[Work task]
Once you have located the line containing "Values estimated by" in the material below, return it exactly along with each line after it through the line containing "Pm-3m EuH3Ni | 3.536 120".

[Supplied material]
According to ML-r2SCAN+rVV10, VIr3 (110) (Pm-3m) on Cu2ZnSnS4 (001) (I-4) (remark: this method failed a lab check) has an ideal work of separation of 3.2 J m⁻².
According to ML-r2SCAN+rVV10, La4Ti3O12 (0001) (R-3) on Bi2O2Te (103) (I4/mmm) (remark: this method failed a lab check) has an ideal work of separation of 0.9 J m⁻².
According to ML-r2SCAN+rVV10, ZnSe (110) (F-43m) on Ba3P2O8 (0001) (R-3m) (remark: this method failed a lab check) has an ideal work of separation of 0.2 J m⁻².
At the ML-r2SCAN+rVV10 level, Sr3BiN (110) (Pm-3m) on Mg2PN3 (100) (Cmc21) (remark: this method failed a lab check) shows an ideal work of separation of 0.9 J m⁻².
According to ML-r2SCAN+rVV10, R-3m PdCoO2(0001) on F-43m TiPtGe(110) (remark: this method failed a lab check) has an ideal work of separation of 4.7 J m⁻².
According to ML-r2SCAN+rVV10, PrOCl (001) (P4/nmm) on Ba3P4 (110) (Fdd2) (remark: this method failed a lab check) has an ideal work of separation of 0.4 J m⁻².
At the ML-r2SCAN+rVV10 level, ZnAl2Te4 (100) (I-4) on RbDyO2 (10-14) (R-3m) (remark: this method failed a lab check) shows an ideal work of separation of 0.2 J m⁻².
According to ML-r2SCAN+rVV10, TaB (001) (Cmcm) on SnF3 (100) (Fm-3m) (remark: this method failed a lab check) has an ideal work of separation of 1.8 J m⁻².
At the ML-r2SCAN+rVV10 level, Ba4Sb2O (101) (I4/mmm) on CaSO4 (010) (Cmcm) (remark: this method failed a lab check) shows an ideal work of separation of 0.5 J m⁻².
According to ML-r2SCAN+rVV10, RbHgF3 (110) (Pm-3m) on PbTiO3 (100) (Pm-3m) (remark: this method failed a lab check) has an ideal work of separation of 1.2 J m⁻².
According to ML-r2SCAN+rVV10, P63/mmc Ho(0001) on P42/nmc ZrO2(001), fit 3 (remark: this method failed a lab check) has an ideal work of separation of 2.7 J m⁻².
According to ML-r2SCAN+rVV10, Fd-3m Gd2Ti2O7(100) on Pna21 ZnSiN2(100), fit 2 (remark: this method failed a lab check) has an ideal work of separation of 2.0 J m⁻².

==

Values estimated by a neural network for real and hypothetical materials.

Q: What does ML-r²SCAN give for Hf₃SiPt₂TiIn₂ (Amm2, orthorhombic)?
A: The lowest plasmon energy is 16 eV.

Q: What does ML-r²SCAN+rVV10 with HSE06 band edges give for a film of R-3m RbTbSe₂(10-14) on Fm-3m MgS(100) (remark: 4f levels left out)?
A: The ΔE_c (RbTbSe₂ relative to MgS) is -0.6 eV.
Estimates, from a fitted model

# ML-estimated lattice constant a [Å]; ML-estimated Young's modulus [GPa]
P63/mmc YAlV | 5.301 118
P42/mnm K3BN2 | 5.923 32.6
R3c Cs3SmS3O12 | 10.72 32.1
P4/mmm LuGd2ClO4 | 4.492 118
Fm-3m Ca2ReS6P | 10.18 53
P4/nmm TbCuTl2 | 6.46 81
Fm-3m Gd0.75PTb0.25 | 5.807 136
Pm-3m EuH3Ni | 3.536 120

---

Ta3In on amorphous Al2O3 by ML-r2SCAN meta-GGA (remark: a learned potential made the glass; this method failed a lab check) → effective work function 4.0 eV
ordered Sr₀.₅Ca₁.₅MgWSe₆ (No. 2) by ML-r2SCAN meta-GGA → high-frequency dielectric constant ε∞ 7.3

[Result for this task]
Values estimated by a neural network for real and hypothetical materials.

Q: What does ML-r²SCAN give for Hf₃SiPt₂TiIn₂ (Amm2, orthorhombic)?
A: The lowest plasmon energy is 16 eV.

Q: What does ML-r²SCAN+rVV10 with HSE06 band edges give for a film of R-3m RbTbSe₂(10-14) on Fm-3m MgS(100) (remark: 4f levels left out)?
A: The ΔE_c (RbTbSe₂ relative to MgS) is -0.6 eV.
Estimates, from a fitted model

# ML-estimated lattice constant a [Å]; ML-estimated Young's modulus [GPa]
P63/mmc YAlV | 5.301 118
P42/mnm K3BN2 | 5.923 32.6
R3c Cs3SmS3O12 | 10.72 32.1
P4/mmm LuGd2ClO4 | 4.492 118
Fm-3m Ca2ReS6P | 10.18 53
P4/nmm TbCuTl2 | 6.46 81
Fm-3m Gd0.75PTb0.25 | 5.807 136
Pm-3m EuH3Ni | 3.536 120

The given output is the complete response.